Two lines below mark the span: the one containing "r²SCAN | 9.0 | 6.1 |" and the one containing "r²SCAN | 22 | 13 |". Set down both, plus every line between, exactly as they stand, and nothing else.

============

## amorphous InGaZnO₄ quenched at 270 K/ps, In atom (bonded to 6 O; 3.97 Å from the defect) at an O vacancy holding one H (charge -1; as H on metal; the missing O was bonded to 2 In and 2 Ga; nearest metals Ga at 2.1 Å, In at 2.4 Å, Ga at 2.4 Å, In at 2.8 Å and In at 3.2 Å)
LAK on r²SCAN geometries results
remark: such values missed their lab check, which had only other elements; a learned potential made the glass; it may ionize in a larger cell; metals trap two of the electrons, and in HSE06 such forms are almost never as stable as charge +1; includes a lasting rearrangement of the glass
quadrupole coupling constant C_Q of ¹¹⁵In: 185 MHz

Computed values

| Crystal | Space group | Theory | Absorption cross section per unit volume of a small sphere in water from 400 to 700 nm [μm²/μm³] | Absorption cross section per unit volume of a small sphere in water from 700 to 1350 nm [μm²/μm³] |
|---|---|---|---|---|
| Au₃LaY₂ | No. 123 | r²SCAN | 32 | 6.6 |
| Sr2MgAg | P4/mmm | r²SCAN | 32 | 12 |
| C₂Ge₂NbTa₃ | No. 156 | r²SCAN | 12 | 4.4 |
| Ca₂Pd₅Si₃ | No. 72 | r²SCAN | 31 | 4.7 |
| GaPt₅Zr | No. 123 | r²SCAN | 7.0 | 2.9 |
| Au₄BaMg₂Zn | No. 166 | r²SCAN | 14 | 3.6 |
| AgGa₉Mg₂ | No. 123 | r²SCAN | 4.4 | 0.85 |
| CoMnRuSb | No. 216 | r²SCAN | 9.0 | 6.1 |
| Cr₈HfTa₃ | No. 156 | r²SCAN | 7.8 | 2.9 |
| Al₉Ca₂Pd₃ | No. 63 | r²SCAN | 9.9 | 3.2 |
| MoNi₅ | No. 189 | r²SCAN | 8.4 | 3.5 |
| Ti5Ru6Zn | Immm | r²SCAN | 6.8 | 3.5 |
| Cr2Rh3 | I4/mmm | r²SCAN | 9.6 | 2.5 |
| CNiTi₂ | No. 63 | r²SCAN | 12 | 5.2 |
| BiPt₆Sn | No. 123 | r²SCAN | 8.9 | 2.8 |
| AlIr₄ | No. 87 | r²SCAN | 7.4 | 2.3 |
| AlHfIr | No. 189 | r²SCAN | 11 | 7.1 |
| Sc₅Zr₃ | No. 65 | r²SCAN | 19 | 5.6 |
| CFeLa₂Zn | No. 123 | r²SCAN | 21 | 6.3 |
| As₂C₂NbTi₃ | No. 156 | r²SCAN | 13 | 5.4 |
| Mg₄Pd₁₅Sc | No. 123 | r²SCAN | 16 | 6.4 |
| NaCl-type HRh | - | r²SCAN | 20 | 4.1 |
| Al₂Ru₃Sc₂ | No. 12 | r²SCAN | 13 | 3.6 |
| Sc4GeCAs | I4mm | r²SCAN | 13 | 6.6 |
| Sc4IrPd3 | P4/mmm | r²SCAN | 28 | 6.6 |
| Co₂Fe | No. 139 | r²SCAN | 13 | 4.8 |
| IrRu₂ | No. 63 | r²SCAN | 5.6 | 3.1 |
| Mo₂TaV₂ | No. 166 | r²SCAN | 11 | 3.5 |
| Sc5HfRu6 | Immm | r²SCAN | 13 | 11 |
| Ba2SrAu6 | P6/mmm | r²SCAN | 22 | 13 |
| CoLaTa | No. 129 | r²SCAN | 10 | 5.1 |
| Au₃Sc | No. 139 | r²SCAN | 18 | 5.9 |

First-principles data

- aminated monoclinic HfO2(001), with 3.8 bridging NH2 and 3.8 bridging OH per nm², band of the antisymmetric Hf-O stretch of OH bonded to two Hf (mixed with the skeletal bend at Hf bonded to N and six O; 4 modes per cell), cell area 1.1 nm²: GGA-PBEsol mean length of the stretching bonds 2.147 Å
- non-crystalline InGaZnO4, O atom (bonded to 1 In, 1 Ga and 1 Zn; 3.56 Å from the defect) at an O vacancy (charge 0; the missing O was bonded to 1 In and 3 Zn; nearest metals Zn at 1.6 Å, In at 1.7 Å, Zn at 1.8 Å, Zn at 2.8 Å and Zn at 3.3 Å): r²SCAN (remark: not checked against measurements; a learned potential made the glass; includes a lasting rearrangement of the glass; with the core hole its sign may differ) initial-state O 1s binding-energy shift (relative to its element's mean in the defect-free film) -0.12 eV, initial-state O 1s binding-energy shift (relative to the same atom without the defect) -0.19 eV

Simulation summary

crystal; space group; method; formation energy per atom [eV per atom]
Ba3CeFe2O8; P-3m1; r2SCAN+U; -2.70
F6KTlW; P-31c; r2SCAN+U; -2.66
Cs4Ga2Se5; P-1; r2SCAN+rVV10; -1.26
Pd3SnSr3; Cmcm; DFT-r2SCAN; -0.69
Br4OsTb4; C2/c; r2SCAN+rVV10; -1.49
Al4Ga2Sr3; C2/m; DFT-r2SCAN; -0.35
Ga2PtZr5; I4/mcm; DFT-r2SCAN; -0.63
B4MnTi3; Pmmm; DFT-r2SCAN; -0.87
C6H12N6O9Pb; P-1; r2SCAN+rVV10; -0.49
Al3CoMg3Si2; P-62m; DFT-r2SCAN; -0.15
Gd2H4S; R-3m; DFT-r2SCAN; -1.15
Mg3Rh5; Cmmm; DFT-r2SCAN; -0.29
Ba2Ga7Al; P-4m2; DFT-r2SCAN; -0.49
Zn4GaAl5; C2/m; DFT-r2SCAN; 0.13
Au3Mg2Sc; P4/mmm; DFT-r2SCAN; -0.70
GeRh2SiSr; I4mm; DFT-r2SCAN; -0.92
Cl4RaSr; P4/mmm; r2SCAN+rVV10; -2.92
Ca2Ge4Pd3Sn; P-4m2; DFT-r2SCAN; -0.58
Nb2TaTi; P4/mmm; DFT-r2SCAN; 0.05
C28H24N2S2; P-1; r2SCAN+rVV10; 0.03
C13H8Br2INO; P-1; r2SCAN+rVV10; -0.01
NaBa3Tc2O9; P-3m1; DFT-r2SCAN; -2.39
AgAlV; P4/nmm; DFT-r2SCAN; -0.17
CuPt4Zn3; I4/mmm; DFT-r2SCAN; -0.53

============

RESULT OF THIS TASK:
| CoMnRuSb | No. 216 | r²SCAN | 9.0 | 6.1 |
| Cr₈HfTa₃ | No. 156 | r²SCAN | 7.8 | 2.9 |
| Al₉Ca₂Pd₃ | No. 63 | r²SCAN | 9.9 | 3.2 |
| MoNi₅ | No. 189 | r²SCAN | 8.4 | 3.5 |
| Ti5Ru6Zn | Immm | r²SCAN | 6.8 | 3.5 |
| Cr2Rh3 | I4/mmm | r²SCAN | 9.6 | 2.5 |
| CNiTi₂ | No. 63 | r²SCAN | 12 | 5.2 |
| BiPt₆Sn | No. 123 | r²SCAN | 8.9 | 2.8 |
| AlIr₄ | No. 87 | r²SCAN | 7.4 | 2.3 |
| AlHfIr | No. 189 | r²SCAN | 11 | 7.1 |
| Sc₅Zr₃ | No. 65 | r²SCAN | 19 | 5.6 |
| CFeLa₂Zn | No. 123 | r²SCAN | 21 | 6.3 |
| As₂C₂NbTi₃ | No. 156 | r²SCAN | 13 | 5.4 |
| Mg₄Pd₁₅Sc | No. 123 | r²SCAN | 16 | 6.4 |
| NaCl-type HRh | - | r²SCAN | 20 | 4.1 |
| Al₂Ru₃Sc₂ | No. 12 | r²SCAN | 13 | 3.6 |
| Sc4GeCAs | I4mm | r²SCAN | 13 | 6.6 |
| Sc4IrPd3 | P4/mmm | r²SCAN | 28 | 6.6 |
| Co₂Fe | No. 139 | r²SCAN | 13 | 4.8 |
| IrRu₂ | No. 63 | r²SCAN | 5.6 | 3.1 |
| Mo₂TaV₂ | No. 166 | r²SCAN | 11 | 3.5 |
| Sc5HfRu6 | Immm | r²SCAN | 13 | 11 |
| Ba2SrAu6 | P6/mmm | r²SCAN | 22 | 13 |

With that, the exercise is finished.